The whole listing below is to be repeated without alteration.
[Start of section]
{"compound": "NaH4O2I", "space_group": "P-1", "system": "Te-on-I substitution, 1 in every 6 substituted", "method": "DFT-PBEsol", "net spin moment of the cell [μB]": 1, "largest spin moment on one atom [μB]": 0.351}
{"compound": "SrCsF3", "space_group": "P4/mbm", "system": "neutral vacant F site (2-fold site), supercell size: 30 atoms", "method": "DFT-PBEsol", "net spin moment of the cell [μB]": 1, "largest spin moment on one atom [μB]": 0.026}
{"compound": "Bi2LaLi2Na", "space_group": "C2/m", "system": "Ca-on-Na substitution, 1 in every 4 substituted", "method": "DFT-HSE06", "remark": "doubtful", "net spin moment of the cell [μB]": 0.251, "largest spin moment on one atom [μB]": 0.030}
{"compound": "Mg2Cd3ZnTe6", "space_group": "P-4m2", "system": "neutral Mg vacancy, 24-atom cell", "method": "DFT-r2SCAN", "remark": "doubtful: the moment doesn't fit the electron count, so bands are partly filled on this k-mesh", "net spin moment of the cell [μB]": 1.856, "largest spin moment on one atom [μB]": 0.258}
{"compound": "MnMgRb2F6", "space_group": "Fm-3m", "system": "neutral vacant Mg site, supercell size: 40 atoms", "method": "r²SCAN+rVV10", "net spin moment of the cell [μB]": 18, "largest spin moment on one atom [μB]": 4.447}
{"compound": "ilmenite-type TiZnO3", "space_group": "R-3", "system": "Mg-on-Ti substitution, 1 in every 8 substituted", "method": "r²SCAN+D3(BJ)", "net spin moment of the cell [μB]": 2, "largest spin moment on one atom [μB]": 0.213}
{"compound": "ilmenite-type VCuO3", "space_group": "R-3", "system": "Bi-on-vanadium substitution, 1 in every 8 substituted", "method": "TASK", "net spin moment of the cell [μB]": 2, "largest spin moment on one atom [μB]": 0.380}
[End of section]
SOLUTION TO THE EXERCISE:
{"compound": "NaH4O2I", "space_group": "P-1", "system": "Te-on-I substitution, 1 in every 6 substituted", "method": "DFT-PBEsol", "net spin moment of the cell [μB]": 1, "largest spin moment on one atom [μB]": 0.351}
{"compound": "SrCsF3", "space_group": "P4/mbm", "system": "neutral vacant F site (2-fold site), supercell size: 30 atoms", "method": "DFT-PBEsol", "net spin moment of the cell [μB]": 1, "largest spin moment on one atom [μB]": 0.026}
{"compound": "Bi2LaLi2Na", "space_group": "C2/m", "system": "Ca-on-Na substitution, 1 in every 4 substituted", "method": "DFT-HSE06", "remark": "doubtful", "net spin moment of the cell [μB]": 0.251, "largest spin moment on one atom [μB]": 0.030}
{"compound": "Mg2Cd3ZnTe6", "space_group": "P-4m2", "system": "neutral Mg vacancy, 24-atom cell", "method": "DFT-r2SCAN", "remark": "doubtful: the moment doesn't fit the electron count, so bands are partly filled on this k-mesh", "net spin moment of the cell [μB]": 1.856, "largest spin moment on one atom [μB]": 0.258}
{"compound": "MnMgRb2F6", "space_group": "Fm-3m", "system": "neutral vacant Mg site, supercell size: 40 atoms", "method": "r²SCAN+rVV10", "net spin moment of the cell [μB]": 18, "largest spin moment on one atom [μB]": 4.447}
{"compound": "ilmenite-type TiZnO3", "space_group": "R-3", "system": "Mg-on-Ti substitution, 1 in every 8 substituted", "method": "r²SCAN+D3(BJ)", "net spin moment of the cell [μB]": 2, "largest spin moment on one atom [μB]": 0.213}
{"compound": "ilmenite-type VCuO3", "space_group": "R-3", "system": "Bi-on-vanadium substitution, 1 in every 8 substituted", "method": "TASK", "net spin moment of the cell [μB]": 2, "largest spin moment on one atom [μB]": 0.380}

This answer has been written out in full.